**Directions:** Your reply should be only the number of lines in the records that contain the word "spin".

[Data items]
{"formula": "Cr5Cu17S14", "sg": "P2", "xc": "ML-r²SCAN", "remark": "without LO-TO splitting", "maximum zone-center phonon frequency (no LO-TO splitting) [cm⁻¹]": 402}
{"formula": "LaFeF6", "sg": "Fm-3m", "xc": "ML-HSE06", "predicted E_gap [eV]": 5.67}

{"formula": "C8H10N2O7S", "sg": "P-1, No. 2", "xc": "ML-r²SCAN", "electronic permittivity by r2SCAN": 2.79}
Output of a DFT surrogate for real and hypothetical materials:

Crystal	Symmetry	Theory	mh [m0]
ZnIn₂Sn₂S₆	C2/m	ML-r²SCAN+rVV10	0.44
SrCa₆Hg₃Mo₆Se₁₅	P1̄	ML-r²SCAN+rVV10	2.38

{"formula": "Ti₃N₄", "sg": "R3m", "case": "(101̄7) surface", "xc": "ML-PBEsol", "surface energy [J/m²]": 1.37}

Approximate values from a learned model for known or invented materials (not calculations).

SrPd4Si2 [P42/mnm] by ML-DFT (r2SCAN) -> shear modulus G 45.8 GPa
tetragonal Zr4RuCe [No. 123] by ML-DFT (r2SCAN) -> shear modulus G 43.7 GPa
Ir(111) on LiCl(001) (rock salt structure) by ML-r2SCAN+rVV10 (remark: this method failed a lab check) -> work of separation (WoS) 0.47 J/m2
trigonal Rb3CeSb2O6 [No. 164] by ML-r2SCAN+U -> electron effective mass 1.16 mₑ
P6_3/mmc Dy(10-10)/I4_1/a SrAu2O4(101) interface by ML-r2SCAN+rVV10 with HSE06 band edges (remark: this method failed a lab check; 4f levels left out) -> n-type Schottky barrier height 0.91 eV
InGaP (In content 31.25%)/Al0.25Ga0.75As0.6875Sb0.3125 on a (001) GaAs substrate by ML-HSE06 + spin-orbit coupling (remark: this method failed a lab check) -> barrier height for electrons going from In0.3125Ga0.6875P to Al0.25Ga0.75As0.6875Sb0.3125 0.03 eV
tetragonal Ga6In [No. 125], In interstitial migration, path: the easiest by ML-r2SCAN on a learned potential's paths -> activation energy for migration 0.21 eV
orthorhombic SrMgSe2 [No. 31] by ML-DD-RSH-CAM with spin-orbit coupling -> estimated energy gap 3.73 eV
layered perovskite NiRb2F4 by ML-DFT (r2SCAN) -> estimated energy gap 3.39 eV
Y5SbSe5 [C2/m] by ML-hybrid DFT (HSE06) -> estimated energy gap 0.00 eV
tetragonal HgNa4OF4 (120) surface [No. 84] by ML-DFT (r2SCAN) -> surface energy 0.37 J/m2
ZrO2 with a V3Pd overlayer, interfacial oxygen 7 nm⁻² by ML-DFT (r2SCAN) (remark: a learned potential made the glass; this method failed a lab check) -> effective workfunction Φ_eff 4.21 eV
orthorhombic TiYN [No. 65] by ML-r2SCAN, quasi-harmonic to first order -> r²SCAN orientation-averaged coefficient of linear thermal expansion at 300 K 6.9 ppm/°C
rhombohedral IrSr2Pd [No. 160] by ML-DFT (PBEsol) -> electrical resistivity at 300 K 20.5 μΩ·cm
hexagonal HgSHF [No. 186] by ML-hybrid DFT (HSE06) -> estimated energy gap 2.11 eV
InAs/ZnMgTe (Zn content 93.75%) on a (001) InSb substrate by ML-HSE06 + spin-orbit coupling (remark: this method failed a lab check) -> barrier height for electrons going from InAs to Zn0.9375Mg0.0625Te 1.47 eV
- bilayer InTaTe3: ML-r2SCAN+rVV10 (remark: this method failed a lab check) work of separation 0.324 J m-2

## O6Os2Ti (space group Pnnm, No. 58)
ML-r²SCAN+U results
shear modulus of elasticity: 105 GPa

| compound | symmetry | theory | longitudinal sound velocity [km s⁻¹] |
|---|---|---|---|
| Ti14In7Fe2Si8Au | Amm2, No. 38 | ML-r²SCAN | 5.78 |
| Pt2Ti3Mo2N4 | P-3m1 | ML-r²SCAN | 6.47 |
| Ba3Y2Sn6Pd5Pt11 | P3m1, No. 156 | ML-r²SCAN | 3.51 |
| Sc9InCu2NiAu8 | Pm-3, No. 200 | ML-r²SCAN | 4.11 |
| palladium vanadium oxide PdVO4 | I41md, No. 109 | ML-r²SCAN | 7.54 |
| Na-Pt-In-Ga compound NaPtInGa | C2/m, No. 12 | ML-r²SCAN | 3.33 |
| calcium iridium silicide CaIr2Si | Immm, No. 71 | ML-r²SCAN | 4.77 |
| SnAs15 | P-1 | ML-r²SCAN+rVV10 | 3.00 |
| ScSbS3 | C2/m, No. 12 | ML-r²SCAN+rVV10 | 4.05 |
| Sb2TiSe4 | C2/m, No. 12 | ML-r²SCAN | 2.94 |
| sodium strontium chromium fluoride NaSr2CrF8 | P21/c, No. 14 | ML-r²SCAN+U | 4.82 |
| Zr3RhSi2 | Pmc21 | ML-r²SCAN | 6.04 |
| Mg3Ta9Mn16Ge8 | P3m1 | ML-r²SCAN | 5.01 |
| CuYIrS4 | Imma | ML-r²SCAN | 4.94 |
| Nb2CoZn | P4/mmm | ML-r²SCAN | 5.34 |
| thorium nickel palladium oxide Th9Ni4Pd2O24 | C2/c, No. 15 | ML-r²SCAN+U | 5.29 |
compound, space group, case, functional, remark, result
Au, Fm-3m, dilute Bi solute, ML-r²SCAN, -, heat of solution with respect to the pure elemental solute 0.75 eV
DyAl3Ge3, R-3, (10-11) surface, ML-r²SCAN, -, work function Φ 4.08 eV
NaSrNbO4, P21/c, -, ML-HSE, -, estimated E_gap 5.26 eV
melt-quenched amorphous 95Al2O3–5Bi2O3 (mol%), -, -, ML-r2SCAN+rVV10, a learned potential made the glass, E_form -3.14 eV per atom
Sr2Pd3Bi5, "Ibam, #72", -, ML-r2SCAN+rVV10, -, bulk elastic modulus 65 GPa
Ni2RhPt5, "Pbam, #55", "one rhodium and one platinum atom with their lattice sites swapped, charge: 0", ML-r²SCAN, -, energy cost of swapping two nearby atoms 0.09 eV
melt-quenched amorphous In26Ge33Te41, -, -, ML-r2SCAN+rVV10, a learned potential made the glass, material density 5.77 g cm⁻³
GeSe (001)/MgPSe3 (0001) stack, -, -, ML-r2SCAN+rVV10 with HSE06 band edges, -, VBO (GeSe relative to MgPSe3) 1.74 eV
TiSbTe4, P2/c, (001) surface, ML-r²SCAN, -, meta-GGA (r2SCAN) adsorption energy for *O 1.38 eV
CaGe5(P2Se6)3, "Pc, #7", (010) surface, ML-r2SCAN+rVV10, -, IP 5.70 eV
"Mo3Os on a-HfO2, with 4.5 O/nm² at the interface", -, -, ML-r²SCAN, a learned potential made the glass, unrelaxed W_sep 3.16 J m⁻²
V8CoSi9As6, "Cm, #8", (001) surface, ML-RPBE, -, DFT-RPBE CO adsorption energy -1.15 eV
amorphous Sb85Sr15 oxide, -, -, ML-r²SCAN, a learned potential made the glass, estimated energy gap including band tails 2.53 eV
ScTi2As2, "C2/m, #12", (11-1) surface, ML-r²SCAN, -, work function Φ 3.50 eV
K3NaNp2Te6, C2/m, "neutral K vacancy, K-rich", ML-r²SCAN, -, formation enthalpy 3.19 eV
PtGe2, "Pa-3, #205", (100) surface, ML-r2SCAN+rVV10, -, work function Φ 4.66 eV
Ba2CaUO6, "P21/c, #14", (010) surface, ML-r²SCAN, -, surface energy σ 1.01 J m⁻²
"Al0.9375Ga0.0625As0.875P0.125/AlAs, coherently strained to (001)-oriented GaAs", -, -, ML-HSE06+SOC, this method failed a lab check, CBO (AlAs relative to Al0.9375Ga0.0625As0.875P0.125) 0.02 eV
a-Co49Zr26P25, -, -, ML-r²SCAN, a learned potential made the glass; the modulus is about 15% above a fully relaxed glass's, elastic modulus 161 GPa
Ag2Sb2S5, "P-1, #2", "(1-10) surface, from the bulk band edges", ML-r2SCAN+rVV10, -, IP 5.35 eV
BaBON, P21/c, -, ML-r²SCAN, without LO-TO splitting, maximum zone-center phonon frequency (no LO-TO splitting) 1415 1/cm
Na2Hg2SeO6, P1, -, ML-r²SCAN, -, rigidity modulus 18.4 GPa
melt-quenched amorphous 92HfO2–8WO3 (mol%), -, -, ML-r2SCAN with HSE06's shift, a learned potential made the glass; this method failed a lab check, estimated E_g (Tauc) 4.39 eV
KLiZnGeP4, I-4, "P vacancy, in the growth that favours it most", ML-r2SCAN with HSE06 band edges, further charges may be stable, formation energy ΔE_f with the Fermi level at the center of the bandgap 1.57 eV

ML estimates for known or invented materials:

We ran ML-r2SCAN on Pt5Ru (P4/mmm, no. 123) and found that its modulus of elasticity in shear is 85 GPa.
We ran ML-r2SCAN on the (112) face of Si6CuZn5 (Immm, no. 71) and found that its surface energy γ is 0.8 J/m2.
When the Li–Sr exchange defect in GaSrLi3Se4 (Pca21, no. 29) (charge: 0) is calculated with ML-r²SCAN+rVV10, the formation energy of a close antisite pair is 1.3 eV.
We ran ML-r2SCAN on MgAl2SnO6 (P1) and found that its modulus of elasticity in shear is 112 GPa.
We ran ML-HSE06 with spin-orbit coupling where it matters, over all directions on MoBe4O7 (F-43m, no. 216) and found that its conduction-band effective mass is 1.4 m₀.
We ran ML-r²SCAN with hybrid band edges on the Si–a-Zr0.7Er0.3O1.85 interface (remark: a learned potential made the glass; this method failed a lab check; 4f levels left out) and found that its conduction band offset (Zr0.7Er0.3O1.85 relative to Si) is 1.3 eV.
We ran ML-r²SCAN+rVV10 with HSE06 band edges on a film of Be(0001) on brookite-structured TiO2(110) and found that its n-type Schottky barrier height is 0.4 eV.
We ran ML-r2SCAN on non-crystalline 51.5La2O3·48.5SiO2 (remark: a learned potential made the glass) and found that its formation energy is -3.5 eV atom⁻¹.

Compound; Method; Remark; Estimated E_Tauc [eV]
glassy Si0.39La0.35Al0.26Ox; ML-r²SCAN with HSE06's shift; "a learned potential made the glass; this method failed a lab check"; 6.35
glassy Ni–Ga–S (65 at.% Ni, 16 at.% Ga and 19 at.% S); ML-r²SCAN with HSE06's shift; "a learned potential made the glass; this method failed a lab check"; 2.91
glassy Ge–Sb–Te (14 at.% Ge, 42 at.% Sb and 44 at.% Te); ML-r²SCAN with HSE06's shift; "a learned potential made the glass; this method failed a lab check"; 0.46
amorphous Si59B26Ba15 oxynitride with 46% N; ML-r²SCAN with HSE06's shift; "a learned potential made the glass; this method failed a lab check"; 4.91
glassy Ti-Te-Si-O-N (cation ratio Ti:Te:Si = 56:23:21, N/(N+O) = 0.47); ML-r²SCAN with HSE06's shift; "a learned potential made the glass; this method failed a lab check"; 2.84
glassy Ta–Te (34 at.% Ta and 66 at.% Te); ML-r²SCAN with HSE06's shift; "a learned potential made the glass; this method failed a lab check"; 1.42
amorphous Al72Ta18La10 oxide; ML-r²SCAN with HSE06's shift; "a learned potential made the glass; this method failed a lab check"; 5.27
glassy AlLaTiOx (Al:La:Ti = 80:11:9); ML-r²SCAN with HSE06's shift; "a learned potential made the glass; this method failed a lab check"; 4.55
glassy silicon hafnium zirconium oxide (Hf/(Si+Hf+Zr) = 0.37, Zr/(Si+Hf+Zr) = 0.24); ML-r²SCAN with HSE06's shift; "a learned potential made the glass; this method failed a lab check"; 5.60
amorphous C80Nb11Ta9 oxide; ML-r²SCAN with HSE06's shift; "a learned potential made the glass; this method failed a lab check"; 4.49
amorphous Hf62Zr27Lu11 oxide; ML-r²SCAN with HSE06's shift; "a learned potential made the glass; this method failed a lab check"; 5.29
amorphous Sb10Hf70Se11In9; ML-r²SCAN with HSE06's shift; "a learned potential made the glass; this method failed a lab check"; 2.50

**Solution to the problem:** 4